*YOUR INSTRUCTIONS*
Below are some entries. Repeat exactly the lines from the one with "GGA-PBEsol predicts that the (023)" through the one with "K 1.63 eV |", and only those.

Stored items
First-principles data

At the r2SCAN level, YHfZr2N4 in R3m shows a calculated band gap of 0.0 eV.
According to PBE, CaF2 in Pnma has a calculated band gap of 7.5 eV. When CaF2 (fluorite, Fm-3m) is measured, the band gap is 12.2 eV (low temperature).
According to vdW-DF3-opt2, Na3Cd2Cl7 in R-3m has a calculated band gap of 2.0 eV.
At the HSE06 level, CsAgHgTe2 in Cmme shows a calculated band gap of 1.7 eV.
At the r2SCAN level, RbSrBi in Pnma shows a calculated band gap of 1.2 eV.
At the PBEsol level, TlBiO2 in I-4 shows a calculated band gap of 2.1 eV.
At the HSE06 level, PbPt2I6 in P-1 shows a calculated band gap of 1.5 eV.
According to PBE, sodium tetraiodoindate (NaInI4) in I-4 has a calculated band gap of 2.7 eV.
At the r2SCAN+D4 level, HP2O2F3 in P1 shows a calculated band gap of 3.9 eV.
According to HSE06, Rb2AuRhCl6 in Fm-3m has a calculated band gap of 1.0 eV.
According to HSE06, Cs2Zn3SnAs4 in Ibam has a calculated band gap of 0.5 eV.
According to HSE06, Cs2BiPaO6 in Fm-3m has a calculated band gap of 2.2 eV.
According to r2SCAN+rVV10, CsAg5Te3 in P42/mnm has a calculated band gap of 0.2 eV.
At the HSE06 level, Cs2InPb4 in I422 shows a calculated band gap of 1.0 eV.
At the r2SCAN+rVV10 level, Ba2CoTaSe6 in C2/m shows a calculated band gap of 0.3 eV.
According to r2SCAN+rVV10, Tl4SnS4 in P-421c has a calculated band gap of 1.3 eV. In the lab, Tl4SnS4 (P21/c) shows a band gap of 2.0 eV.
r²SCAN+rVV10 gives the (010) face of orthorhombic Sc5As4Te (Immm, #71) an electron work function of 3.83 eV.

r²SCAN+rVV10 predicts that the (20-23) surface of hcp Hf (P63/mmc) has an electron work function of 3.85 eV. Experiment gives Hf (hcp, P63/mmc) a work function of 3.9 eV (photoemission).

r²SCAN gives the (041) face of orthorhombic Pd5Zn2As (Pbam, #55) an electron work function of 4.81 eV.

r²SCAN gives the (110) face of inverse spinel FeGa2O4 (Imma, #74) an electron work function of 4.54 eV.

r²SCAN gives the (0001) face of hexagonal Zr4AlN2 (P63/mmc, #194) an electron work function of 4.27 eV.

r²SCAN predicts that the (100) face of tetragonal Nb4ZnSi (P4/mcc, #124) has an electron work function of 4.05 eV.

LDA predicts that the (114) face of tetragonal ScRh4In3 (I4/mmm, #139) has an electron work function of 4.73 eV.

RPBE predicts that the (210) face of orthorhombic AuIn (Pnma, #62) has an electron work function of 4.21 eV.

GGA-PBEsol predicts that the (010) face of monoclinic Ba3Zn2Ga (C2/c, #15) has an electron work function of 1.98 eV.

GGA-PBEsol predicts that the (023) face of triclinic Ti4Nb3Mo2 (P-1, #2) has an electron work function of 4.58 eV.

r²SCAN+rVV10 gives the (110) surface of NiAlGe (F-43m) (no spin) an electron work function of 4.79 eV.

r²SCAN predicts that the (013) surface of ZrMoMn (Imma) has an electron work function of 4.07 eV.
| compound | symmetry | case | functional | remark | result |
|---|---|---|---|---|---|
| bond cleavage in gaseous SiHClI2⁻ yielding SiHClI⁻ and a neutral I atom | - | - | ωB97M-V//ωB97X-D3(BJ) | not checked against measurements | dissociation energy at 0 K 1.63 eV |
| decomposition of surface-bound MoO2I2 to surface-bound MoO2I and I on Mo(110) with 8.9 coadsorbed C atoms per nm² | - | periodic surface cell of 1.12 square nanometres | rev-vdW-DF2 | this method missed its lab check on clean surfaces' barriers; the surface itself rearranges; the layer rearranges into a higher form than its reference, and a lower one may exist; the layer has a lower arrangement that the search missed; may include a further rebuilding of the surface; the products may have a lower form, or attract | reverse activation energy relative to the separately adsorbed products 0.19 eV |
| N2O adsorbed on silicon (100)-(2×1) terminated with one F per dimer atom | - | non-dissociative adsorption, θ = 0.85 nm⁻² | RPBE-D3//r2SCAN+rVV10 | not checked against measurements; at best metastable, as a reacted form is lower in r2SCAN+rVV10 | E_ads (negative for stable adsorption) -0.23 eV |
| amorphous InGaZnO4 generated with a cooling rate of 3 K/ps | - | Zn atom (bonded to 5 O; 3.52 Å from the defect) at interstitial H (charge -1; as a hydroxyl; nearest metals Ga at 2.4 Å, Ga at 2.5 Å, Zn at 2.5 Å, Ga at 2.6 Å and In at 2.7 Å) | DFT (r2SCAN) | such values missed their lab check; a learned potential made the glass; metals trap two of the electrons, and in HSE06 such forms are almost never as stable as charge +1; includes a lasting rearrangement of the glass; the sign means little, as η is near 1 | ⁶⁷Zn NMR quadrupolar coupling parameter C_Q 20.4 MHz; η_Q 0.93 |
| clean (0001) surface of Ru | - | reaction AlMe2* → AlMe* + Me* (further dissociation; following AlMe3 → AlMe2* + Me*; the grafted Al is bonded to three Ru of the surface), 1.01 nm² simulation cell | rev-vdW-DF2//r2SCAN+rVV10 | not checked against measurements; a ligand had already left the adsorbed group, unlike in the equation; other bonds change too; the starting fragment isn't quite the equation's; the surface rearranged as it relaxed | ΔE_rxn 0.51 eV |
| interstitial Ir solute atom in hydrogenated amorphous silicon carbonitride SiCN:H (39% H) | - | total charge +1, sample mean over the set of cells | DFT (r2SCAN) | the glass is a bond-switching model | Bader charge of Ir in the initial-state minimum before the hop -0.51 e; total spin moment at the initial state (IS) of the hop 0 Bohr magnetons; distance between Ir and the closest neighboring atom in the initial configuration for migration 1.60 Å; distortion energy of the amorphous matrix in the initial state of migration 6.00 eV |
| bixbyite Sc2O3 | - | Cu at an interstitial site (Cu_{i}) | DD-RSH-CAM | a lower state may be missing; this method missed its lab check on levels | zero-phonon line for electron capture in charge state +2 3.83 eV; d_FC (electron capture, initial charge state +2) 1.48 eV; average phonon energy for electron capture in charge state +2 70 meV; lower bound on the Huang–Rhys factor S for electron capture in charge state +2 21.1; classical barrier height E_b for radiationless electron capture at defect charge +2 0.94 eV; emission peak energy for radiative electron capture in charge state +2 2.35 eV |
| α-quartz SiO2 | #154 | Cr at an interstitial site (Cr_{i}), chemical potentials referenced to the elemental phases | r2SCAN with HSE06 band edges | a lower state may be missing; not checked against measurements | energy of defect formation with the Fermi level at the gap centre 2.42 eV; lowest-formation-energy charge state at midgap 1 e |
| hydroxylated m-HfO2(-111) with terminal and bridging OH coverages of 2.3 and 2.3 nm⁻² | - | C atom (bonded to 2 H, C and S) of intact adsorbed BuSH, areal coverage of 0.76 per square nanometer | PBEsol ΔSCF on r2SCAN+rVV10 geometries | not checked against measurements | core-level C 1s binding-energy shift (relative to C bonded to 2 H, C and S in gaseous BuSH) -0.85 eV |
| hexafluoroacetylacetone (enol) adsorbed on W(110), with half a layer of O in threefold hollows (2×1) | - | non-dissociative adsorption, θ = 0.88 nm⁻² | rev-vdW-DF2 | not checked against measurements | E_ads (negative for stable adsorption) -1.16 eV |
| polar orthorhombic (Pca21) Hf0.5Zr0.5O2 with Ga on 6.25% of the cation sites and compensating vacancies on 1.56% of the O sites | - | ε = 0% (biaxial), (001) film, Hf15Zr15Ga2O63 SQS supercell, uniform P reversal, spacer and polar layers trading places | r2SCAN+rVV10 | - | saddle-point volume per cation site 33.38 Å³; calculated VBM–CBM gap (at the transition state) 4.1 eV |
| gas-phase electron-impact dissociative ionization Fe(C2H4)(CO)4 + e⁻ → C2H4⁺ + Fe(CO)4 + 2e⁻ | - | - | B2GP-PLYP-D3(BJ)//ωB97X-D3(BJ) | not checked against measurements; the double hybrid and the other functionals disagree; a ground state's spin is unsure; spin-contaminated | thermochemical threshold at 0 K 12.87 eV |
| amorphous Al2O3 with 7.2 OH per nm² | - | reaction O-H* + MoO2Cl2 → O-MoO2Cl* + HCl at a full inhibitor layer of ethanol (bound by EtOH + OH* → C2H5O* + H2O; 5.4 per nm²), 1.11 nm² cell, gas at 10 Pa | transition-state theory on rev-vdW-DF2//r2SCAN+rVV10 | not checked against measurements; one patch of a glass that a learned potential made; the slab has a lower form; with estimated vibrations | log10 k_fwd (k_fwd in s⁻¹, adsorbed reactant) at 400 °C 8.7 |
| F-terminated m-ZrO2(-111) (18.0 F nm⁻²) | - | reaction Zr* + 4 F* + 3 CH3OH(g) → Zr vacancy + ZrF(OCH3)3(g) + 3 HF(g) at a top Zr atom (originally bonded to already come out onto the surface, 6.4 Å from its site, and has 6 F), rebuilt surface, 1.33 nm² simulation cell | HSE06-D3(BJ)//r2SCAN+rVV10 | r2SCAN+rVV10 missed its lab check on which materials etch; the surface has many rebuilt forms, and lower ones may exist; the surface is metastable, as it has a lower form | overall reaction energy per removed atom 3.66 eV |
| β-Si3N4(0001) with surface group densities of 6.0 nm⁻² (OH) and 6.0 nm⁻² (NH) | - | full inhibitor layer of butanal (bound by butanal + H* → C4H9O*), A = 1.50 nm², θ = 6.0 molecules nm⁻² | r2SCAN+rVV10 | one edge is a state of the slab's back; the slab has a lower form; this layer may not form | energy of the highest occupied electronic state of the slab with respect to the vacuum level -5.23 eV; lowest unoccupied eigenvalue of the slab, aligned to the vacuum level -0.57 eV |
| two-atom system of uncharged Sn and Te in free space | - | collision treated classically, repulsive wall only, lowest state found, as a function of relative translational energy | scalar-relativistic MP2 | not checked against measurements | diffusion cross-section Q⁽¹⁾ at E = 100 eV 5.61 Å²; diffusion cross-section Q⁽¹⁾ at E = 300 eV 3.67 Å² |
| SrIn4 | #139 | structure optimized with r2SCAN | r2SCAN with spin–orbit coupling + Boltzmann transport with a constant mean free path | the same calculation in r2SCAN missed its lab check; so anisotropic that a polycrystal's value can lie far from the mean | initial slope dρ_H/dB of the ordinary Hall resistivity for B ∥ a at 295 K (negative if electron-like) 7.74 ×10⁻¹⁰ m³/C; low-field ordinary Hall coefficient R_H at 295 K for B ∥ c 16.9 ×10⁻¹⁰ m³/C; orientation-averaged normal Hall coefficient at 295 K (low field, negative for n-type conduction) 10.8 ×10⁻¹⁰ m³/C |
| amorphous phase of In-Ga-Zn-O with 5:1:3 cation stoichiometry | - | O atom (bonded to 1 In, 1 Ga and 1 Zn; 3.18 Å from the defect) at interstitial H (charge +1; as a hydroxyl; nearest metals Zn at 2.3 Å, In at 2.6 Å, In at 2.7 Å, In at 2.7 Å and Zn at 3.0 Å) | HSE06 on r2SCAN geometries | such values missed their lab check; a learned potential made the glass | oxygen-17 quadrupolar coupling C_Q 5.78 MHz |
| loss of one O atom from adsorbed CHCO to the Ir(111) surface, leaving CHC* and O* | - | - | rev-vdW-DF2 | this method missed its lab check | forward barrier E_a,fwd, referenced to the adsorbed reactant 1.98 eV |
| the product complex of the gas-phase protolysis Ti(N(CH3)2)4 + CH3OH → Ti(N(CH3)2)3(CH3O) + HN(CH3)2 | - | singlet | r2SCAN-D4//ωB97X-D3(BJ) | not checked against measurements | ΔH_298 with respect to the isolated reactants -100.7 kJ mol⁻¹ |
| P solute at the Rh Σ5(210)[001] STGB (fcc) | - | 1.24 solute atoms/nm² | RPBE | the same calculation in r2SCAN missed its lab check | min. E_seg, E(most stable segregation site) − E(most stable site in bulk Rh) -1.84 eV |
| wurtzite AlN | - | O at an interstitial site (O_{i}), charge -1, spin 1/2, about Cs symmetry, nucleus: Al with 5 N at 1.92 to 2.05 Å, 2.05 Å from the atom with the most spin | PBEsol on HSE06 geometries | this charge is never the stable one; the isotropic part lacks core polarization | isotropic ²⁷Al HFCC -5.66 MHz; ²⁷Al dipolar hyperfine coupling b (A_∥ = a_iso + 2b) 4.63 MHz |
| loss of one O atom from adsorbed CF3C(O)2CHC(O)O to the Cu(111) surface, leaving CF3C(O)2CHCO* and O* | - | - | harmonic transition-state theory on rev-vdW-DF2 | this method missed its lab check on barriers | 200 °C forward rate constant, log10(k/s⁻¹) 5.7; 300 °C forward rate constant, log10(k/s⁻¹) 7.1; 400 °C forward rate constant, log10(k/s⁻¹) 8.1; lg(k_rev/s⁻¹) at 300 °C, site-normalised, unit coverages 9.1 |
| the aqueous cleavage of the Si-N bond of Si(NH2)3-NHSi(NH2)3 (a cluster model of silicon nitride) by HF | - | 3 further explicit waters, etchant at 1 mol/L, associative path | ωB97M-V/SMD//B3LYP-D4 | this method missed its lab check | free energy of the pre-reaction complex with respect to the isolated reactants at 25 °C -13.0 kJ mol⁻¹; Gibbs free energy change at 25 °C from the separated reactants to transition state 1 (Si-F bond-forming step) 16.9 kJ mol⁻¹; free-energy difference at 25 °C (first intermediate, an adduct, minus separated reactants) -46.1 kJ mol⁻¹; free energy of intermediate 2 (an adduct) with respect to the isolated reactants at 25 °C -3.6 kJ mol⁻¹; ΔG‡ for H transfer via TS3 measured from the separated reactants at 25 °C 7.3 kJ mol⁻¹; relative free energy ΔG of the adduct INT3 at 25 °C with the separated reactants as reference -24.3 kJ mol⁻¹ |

*TASK OUTPUT*
GGA-PBEsol predicts that the (023) face of triclinic Ti4Nb3Mo2 (P-1, #2) has an electron work function of 4.58 eV.

r²SCAN+rVV10 gives the (110) surface of NiAlGe (F-43m) (no spin) an electron work function of 4.79 eV.

r²SCAN predicts that the (013) surface of ZrMoMn (Imma) has an electron work function of 4.07 eV.
| compound | symmetry | case | functional | remark | result |
|---|---|---|---|---|---|
| bond cleavage in gaseous SiHClI2⁻ yielding SiHClI⁻ and a neutral I atom | - | - | ωB97M-V//ωB97X-D3(BJ) | not checked against measurements | dissociation energy at 0 K 1.63 eV |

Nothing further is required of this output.